→ **TASK GOAL**: Retype, word for word, every line of the records below starting at the one that contains "Fe0.33Cu0.67Cr2S4 | 11, 90, 14.1, -0.81, 369" and ending at the one that contains "With ML-HSE06, we obtain for RbYTe₂"; include both of those lines and nothing more.
++++++++++
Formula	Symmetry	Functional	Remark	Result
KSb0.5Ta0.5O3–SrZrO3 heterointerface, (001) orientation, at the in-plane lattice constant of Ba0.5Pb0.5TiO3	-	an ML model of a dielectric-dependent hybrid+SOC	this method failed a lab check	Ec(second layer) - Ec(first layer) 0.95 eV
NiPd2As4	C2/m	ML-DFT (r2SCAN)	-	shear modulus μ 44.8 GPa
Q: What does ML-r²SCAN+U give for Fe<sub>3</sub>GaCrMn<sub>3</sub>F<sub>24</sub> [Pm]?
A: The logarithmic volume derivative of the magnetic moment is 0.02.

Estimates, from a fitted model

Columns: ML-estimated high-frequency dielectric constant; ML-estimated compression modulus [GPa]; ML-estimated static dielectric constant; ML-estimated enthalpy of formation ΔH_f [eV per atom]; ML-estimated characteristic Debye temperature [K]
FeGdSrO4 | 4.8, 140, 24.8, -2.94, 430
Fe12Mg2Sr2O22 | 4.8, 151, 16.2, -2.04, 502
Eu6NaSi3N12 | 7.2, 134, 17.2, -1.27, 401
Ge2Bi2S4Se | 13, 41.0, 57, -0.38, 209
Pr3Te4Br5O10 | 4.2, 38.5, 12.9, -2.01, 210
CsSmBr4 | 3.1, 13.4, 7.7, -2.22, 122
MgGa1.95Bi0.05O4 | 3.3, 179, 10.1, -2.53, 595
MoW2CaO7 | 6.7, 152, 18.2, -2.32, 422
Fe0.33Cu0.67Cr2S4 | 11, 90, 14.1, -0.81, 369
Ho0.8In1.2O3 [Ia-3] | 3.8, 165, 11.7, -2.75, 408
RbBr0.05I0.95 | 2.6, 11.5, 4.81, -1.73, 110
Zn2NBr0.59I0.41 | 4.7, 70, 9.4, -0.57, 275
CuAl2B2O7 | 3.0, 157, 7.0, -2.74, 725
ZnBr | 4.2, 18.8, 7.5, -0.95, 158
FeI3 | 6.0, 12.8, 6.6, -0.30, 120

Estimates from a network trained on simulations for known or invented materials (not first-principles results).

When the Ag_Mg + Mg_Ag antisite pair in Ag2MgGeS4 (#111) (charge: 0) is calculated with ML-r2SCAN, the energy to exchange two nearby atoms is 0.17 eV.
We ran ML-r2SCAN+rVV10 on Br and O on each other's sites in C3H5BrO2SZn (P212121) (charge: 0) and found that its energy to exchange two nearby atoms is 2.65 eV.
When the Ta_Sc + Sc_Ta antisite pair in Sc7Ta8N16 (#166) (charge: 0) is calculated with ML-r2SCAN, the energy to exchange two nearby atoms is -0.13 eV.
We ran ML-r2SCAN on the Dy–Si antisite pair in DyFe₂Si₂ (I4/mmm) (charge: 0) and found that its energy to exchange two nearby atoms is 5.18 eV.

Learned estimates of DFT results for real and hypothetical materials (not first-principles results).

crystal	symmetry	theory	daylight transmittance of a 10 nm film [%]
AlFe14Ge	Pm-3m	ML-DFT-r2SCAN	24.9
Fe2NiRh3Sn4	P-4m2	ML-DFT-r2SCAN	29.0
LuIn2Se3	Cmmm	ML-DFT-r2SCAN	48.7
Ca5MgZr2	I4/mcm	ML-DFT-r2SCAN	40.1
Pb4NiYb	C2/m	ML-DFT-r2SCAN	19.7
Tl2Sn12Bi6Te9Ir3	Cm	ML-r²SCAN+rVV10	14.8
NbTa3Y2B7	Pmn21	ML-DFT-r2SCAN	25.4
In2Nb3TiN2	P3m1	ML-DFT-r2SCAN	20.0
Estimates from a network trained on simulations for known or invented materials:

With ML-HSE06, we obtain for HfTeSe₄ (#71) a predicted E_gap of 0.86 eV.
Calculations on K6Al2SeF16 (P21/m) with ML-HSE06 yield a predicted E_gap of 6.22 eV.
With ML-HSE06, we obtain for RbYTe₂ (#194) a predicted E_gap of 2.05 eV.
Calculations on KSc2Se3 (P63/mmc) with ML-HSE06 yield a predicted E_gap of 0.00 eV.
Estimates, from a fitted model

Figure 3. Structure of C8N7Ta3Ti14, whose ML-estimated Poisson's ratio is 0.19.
++++++++++
→ **WRITTEN SOLUTION**:
Fe0.33Cu0.67Cr2S4 | 11, 90, 14.1, -0.81, 369
Ho0.8In1.2O3 [Ia-3] | 3.8, 165, 11.7, -2.75, 408
RbBr0.05I0.95 | 2.6, 11.5, 4.81, -1.73, 110
Zn2NBr0.59I0.41 | 4.7, 70, 9.4, -0.57, 275
CuAl2B2O7 | 3.0, 157, 7.0, -2.74, 725
ZnBr | 4.2, 18.8, 7.5, -0.95, 158
FeI3 | 6.0, 12.8, 6.6, -0.30, 120

Estimates from a network trained on simulations for known or invented materials (not first-principles results).

When the Ag_Mg + Mg_Ag antisite pair in Ag2MgGeS4 (#111) (charge: 0) is calculated with ML-r2SCAN, the energy to exchange two nearby atoms is 0.17 eV.
We ran ML-r2SCAN+rVV10 on Br and O on each other's sites in C3H5BrO2SZn (P212121) (charge: 0) and found that its energy to exchange two nearby atoms is 2.65 eV.
When the Ta_Sc + Sc_Ta antisite pair in Sc7Ta8N16 (#166) (charge: 0) is calculated with ML-r2SCAN, the energy to exchange two nearby atoms is -0.13 eV.
We ran ML-r2SCAN on the Dy–Si antisite pair in DyFe₂Si₂ (I4/mmm) (charge: 0) and found that its energy to exchange two nearby atoms is 5.18 eV.

Learned estimates of DFT results for real and hypothetical materials (not first-principles results).

crystal	symmetry	theory	daylight transmittance of a 10 nm film [%]
AlFe14Ge	Pm-3m	ML-DFT-r2SCAN	24.9
Fe2NiRh3Sn4	P-4m2	ML-DFT-r2SCAN	29.0
LuIn2Se3	Cmmm	ML-DFT-r2SCAN	48.7
Ca5MgZr2	I4/mcm	ML-DFT-r2SCAN	40.1
Pb4NiYb	C2/m	ML-DFT-r2SCAN	19.7
Tl2Sn12Bi6Te9Ir3	Cm	ML-r²SCAN+rVV10	14.8
NbTa3Y2B7	Pmn21	ML-DFT-r2SCAN	25.4
In2Nb3TiN2	P3m1	ML-DFT-r2SCAN	20.0
Estimates from a network trained on simulations for known or invented materials:

With ML-HSE06, we obtain for HfTeSe₄ (#71) a predicted E_gap of 0.86 eV.
Calculations on K6Al2SeF16 (P21/m) with ML-HSE06 yield a predicted E_gap of 6.22 eV.
With ML-HSE06, we obtain for RbYTe₂ (#194) a predicted E_gap of 2.05 eV.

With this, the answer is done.